HOW TO COMPLETE THIS TASK: Determine the count of lines in the data below that include the word "predictions", and give nothing besides it.

=== Section Start ===

Approximate values from a learned model (not first-principles results):

Q: What does an ML model of the study of adsorption in HSE06 (starting from r2SCAN+rVV10's structures) give for a Li₄TaNbCu₂S₈(100) slab (space group P2₁/c, monoclinic)?
A: The adsorption energy of O by HSE06 is 1.89 eV.

Q: What does ML-r2SCAN give for the (100) surface of CoIn2Ge (space group Cmce)?
A: The adsorption energy of O by r2SCAN is 0.41 eV.

Task: estimate the ML model of the study of adsorption in HSE06+D4 (starting from r2SCAN's structures) result for a Rb₅Te₅S₂(101) slab (space group C2/m, monoclinic).
Answer: adsorption energy of OH by HSE06+D4 0.22 eV

Task: estimate the ML-r2SCAN result for a SrCo₃As₂(012) slab (space group P-1, triclinic).
Answer: adsorption energy of OH by r2SCAN -1.26 eV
In2MnF5 [C2/c]; ML-HSE06; high-frequency dielectric constant: 3.63
NbZn3 deposited on β-Ga2O3 (001); ML-r2SCAN; areal energy density of the interface: 1.25 J/m2
La12Y4ScTi3Ga2 [Cm]; ML-r2SCAN; ω_p: 1.56 eV
Sr3FeN3 [P6_3/m], neutral strontium vacancy defect, Sr-rich regime; ML-r2SCAN; formation enthalpy: 2.97 eV
(10-14) Ca3V2O8 surface [R-3c], from the bulk band edges; ML-HSE06; valence band maximum below the vacuum level: 7.95 eV
CaPtGe2 [Cmcm]; ML-r2SCAN; modulus of rigidity: 32.4 GPa
Sc2RuAu [P4/mmm]; ML-r2SCAN; ω_p: 5.35 eV
KYCr2O8 [Pnma]; ML-r2SCAN+U; modulus of rigidity: 19.2 GPa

Approximate values from a learned model for possibly hypothetical materials:

With ML-r2SCAN, we obtain for tetragonal AuCu₂SnTe₄ [I4̄2m] an ε2^inter(2 eV) of 6.3. With ML-r2SCAN, we obtain for Ag3Zn2Si2 [C2/m] an ε2^inter(2 eV) of 23. Calculations on rhombohedral Pt₃S₂ [R3̄m] with ML-r2SCAN+rVV10 yield an ε2^inter(2 eV) of 18. Calculations on Ge2ZrZn4 [Immm] with ML-r2SCAN yield an ε2^inter(2 eV) of 27. With ML-r2SCAN, we obtain for tetragonal CaGaSr [I4mm] an ε2^inter(2 eV) of 7. Calculations on orthorhombic Co₂Ge₃Pd₃Zr [Amm2] with ML-r2SCAN yield an ε2^inter(2 eV) of 21. With ML-r2SCAN+rVV10, we obtain for tetragonal GeLa₂Se [P4/mmm] an ε2^inter(2 eV) of 8. With ML-r2SCAN, we obtain for BaCaHfZrGa3 [Pmmm] an ε2^inter(2 eV) of 17.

At the ML-r2SCAN+U level, FePbO3 (Pm-3m, #221) shows an energy by which FM order is favored over the best competing order of -66 meV per magnetic atom.

At the ML-r2SCAN+U level, Cu2NaH3P2O8F2 (C2/m, #12) shows an energy by which FM order is favored over the best competing order of 0 meV per magnetic atom.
Estimates from a network trained on simulations

Calculations on a-HfSiO4 covered by crystalline W3Pt with ML-r²SCAN (remark: a learned potential made the glass) yield a unrelaxed work of separation of 1.87 J/m².
Calculations on CdMn2Te4Zn (I-42m) with ML-r²SCAN yield an electronic permittivity by r2SCAN of 7.08.
With ML-r2SCAN+rVV10, we obtain for monolayer PtS2 on Ir(111) a unrelaxed work of separation of 1.78 J/m².
With ML-r²SCAN, we obtain for Ga7Sr2Zn (P-4m2) a shear modulus of 33.1 GPa.
With ML-r²SCAN, we obtain for Fe2Sr3 (Immm) an estimated band gap of 0.00 eV.
Calculations on Hf2NbMn3 (Amm2) with ML-GGA-PBEsol yield a shear modulus of 59 GPa.
With ML-HSE06, we obtain for Ca2HfK2Na2Se8Zr (P2/m) an estimated band gap of 1.79 eV.
With ML-r²SCAN, we obtain for crystalline Nb3TiN4 on amorphous Al2O3 with 4.5 O/nm² between them (remark: a learned potential made the glass) a unrelaxed work of separation of 3.64 J/m².
Calculations on Ba2Bi2Mg2S(100) (I4/mmm) (from the bulk band edges) with ML-HSE06 yield an ionization energy of 3.83 eV.
With ML-r²SCAN, we obtain for Ge2Pd(101) (Pnnm) an adsorption energy of CO by r2SCAN of -0.84 eV.
Calculations on glassy Ga78Se11S11 with ML-r2SCAN+rVV10 (remark: a learned potential made the glass) yield a formation energy of -0.12 eV/atom.
With ML-r2SCAN+rVV10, we obtain for monolayer PtSe2 on Ru(10-10) a unrelaxed work of separation of 2.58 J/m².
With ML-r2SCAN+rVV10, we obtain for the Na(110)/anti-anatase-type Mo2N(001) interface (remark: this method failed a lab check) a work of separation of 1.20 J/m².
With ML-HSE06+SOC, we obtain for the interface of Ga0.125In0.875As with AlAs, coherently strained to (110)-oriented InP (remark: this method failed a lab check) a hole barrier from the first layer into the second of 0.55 eV.
With an ML model of a dielectric-dependent hybrid+SOC, we obtain for the interface of β-Y2O3 with β-Ga1.75In0.25O3, coherently strained to (010)-oriented β-Al1.5In0.25Ga0.25O3 (remark: this method failed a lab check) an electron barrier from the first layer into the second of -1.97 eV.
Calculations on K(110) on YF3(111) (β-YF3 structure) with ML-r2SCAN+rVV10 with HSE06 band edges yield an electron barrier of 2.27 eV.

| Formula | Symmetry | System | Functional | Remark | Result |
|---|---|---|---|---|---|
| monoclinic C7H7IO2 | P2_1 | - | ML-r2SCAN+rVV10 | - | heat of formation -0.20 eV/atom |
| amorphous La52Al39Si9 oxide | - | - | an ML model of a learned potential | - | density (d) 4.83 g/cc |
| orthorhombic LaY3Al2Ir4 | Ibam | - | ML-HSE06 hybrid DFT | - | estimated bandgap energy 0.00 eV |
| hexagonal ordered Ba0.5Sr0.5Se0.6S0.4 | P6_3 | - | ML-r2SCAN+rVV10, without spin-orbit coupling | - | effective mass of electrons 0.58 m_e |
| monoclinic K3CeAc2S6 | C2/m | - | ML-HSE06 hybrid DFT | - | ε∞ 3.88 |
| tetragonal CZGeSe | I-42m | manganese dopant on a copper site | ML-r2SCAN with HSE06 band edges | further charges may be stable | charge-state transition level (+1/0) referenced to the VBM 0.79 eV |
| Rh(001)/Mo2N(001) | - | - | ML-r2SCAN+rVV10 | this method failed a lab check | work of separation W_sep 4.41 J/m² |
| amorphous ZrO2 with a Mn3Al metal gate | - | - | ML-r2SCAN meta-GGA | a learned potential made the glass | rigid work of separation 2.34 J/m² |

{"compound": "AgScP2Se6", "space_group": "P-31c", "system": "V_P defect, in the growth that favours it most", "method": "ML-r2SCAN+rVV10 with HSE06 band edges", "remark": "further charges may be stable", "formation energy with Fermi level in mid gap [eV]": 1.89}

Task: estimate the ML-r2SCAN+U result for MgMnO$_{12}$V$_5$ (space group P2$_1$, No. 4).
Answer: conduction-band effective mass 9.0 m₀

Q: What does ML-r²SCAN give for Cu$_2$F$_8$GaNa (space group I$\bar{4}$m2, No. 119)?
A: The conduction-band effective mass is 13.5 m₀.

Neural-network predictions for materials that may not exist.

Crystal & Space group & Case & Theory & Result \\
\hline
(001) triclinic MnSb6O8(SO4)2 surface & P-1 & from the bulk band edges & ML-HSE06 hybrid DFT & electron affinity 2.9 eV \\
tetragonal Cr2NiOsC & P4mm & - & ML-r2SCAN meta-GGA & interband ε2 (2 eV) 29 \\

Surrogate-model predictions for possibly hypothetical materials.

Calculations on the Tl₄SeS₅(11-20) surface [R-3c, No. 167] with ML-r2SCAN yield a VBM depth below vacuum of 4.75 eV.
With ML-r2SCAN, we obtain for the MoCeN₃(1 1 0) surface [C2/c, No. 15] a VBM depth below vacuum of 3.68 eV.
Calculations on the Zr₂InSiN₅(0 1 2) surface [P2₁/m, No. 11] with ML-r2SCAN yield a VBM depth below vacuum of 4.99 eV.
With ML-r2SCAN, we obtain for the Be₃Mg₂Rb₂F₁₂(1 0 0) surface [P2₁3, No. 198] a VBM depth below vacuum of 8.11 eV.
With ML-r2SCAN, we obtain for the (102) surface of LiCd2GaSe4 [I-42m] a VBM depth below vacuum of 6.03 eV.
With ML-r²SCAN+rVV10, we obtain for the TcRe₃Ti₄Rb₄N₁₆(1 1 0) surface [F-43m, No. 216] a VBM depth below vacuum of 4.42 eV.
Calculations on the GaZnON(0 1 0) surface [C2/c, No. 15] with ML-r²SCAN+rVV10 yield a VBM depth below vacuum of 5.77 eV.
Calculations on the (001) surface of SrNdCoNbO6 [C2] with ML-r2SCAN (remark: 4f levels left out) yield a VBM depth below vacuum of 3.23 eV.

=== Section End ===

YOUR SOLUTION: 2